THE TASK :: Of all the lines in the entries below, give again exactly those starting at the line containing "InGeSe3 (R-3), relaxed" and ending at the line containing "CuZnGaSe3 (Cm), relaxed", both ends included, and no others.

Collected data entries:
Relaxed crystal structures

Ta3O6N (Cm), relaxed in r2SCAN+rVV10:
{"group": "Cm", "cell": {"a": 20.683, "b": 3.848, "c": 11.899, "beta": 119.99}, "sites": [["Ta", "2a", 0, 0, 0], ["Ta", "2a", 0.0238, 0, 0.7454], ["Ta", "2a", 0.1029, 0, 0.372], ["Ta", "2a", 0.21, 0, 0.7415], ["Ta", "2a", 0.6282, 0, 0.0032], ["Ta", "2a", 0.7352, 0, 0.37], ["Ta", "2a", 0.8115, 0, 0.0002], ["Ta", "2a", 0.8392, 0, 0.739], ["Ta", "2a", 0.9198, 0, 0.3728], ["O", "2a", 0.0189, 0, 0.3863], ["O", "2a", 0.0472, 0, 0.1845], ["O", "2a", 0.1268, 0, 0.7588], ["O", "2a", 0.1669, 0, 0.5632], ["O", "2a", 0.2103, 0, 0.3697], ["O", "2a", 0.2945, 0, 0.9594], ["O", "2a", 0.3217, 0, 0.7482], ["O", "2a", 0.4185, 0, 0.3717], ["O", "2a", 0.5173, 0, 0.0015], ["O", "2a", 0.5478, 0, 0.7914], ["O", "2a", 0.6288, 0, 0.3744], ["O", "2a", 0.6706, 0, 0.1812], ["O", "2a", 0.7156, 0, 0.9965], ["O", "2a", 0.7905, 0, 0.5586], ["O", "2a", 0.8194, 0, 0.3567], ["O", "2a", 0.8729, 0, 0.1776], ["O", "2a", 0.8956, 0, 0.9587], ["O", "2a", 0.9683, 0, 0.5667], ["N", "2a", 0.0923, 0, 0.9688], ["N", "2a", 0.7481, 0, 0.7833], ["N", "2a", 0.9439, 0, 0.7914]]}

InGeSe3 (R-3), relaxed in r2SCAN+rVV10:
{"group": "R-3", "cell": {"a": 6.6, "c": 20.291}, "sites": [["In", "6c", 0, 0, 0.3335], ["Ge", "6c", 0, 0, 0.0584], ["Se", "18f", 0.3469, 0.0009, 0.0876]]}

ScSI (Pmmn), relaxed in r2SCAN+rVV10:
{"group": "Pmmn", "origin": 2, "cell": {"a": 3.901, "b": 5.07, "c": 8.939}, "sites": [["Sc", "2a", 0.25, 0.25, 0.1122], ["S", "2b", 0.25, 0.75, 0.0767], ["I", "2b", 0.25, 0.75, 0.6512]]}

ZnPtO3 (R-3), relaxed in r2SCAN+rVV10:
{"group": "R-3", "cell": {"a": 5.219, "c": 13.645}, "sites": [["Zn", "6c", 0, 0, 0.1298], ["Pt", "6c", 0, 0, 0.3412], ["O", "18f", 0.0127, 0.3123, 0.252]]}

RbBiO2 (C2/c), relaxed in r2SCAN+rVV10:
{"group": "C2/c", "cell": {"a": 8.036, "b": 8.22, "c": 5.959, "beta": 123.62}, "sites": [["Rb", "4e", 0, 0.1313, 0.25], ["Bi", "4e", 0, 0.6019, 0.25], ["O", "8f", 0.1823, 0.4391, 0.2138]]}

CuZnGaSe3 (Cm), relaxed in r2SCAN+rVV10:
{"group": "Cm", "cell": {"a": 13.098, "b": 3.953, "c": 5.604, "beta": 115.35}, "sites": [["Cu", "2a", 0, 0, 0], ["Zn", "2a", 0.3357, 0, 0.3296], ["Ga", "2a", 0.6634, 0, 0.6433], ["Se", "2a", 0.1634, 0, 0.9066], ["Se", "2a", 0.4994, 0, 0.2357], ["Se", "2a", 0.8348, 0, 0.5841]]}

ZnPtO3 (R3c), relaxed in r2SCAN+rVV10:
{"group": "R3c", "cell": {"a": 5.206, "c": 13.393}, "sites": [["Zn", "6a", 0, 0, 0.286], ["Pt", "6a", 0, 0, 0.0028], ["O", "18b", 0.0388, 0.3614, 0.0731]]}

SOLUTION TO THIS PROBLEM ::
InGeSe3 (R-3), relaxed in r2SCAN+rVV10:
{"group": "R-3", "cell": {"a": 6.6, "c": 20.291}, "sites": [["In", "6c", 0, 0, 0.3335], ["Ge", "6c", 0, 0, 0.0584], ["Se", "18f", 0.3469, 0.0009, 0.0876]]}

ScSI (Pmmn), relaxed in r2SCAN+rVV10:
{"group": "Pmmn", "origin": 2, "cell": {"a": 3.901, "b": 5.07, "c": 8.939}, "sites": [["Sc", "2a", 0.25, 0.25, 0.1122], ["S", "2b", 0.25, 0.75, 0.0767], ["I", "2b", 0.25, 0.75, 0.6512]]}

ZnPtO3 (R-3), relaxed in r2SCAN+rVV10:
{"group": "R-3", "cell": {"a": 5.219, "c": 13.645}, "sites": [["Zn", "6c", 0, 0, 0.1298], ["Pt", "6c", 0, 0, 0.3412], ["O", "18f", 0.0127, 0.3123, 0.252]]}

RbBiO2 (C2/c), relaxed in r2SCAN+rVV10:
{"group": "C2/c", "cell": {"a": 8.036, "b": 8.22, "c": 5.959, "beta": 123.62}, "sites": [["Rb", "4e", 0, 0.1313, 0.25], ["Bi", "4e", 0, 0.6019, 0.25], ["O", "8f", 0.1823, 0.4391, 0.2138]]}

CuZnGaSe3 (Cm), relaxed in r2SCAN+rVV10:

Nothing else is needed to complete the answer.